_Required action_. State how many lines of the records below contain the word "lattice", giving the number and nothing else.

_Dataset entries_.
--

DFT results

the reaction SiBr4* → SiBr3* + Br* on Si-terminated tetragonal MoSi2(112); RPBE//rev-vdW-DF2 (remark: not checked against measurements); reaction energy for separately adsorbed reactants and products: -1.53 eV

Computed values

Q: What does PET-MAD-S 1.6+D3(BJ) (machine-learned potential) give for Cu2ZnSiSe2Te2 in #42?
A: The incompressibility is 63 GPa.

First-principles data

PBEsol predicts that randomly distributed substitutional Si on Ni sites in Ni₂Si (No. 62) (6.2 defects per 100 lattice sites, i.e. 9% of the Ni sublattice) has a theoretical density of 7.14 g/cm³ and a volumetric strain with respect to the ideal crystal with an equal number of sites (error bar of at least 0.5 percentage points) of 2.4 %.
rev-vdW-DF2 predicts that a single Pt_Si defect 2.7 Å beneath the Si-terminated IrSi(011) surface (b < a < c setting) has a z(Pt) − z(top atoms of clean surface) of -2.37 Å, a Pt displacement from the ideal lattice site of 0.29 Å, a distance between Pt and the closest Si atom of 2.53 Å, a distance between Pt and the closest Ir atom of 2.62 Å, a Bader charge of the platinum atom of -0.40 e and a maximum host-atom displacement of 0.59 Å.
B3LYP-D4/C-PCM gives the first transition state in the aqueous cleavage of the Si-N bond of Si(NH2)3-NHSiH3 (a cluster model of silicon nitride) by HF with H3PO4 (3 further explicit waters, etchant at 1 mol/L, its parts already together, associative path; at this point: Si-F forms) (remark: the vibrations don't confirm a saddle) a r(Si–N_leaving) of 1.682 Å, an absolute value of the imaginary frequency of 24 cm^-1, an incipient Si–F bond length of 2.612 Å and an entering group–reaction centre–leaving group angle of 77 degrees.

--

_Answer below_. 2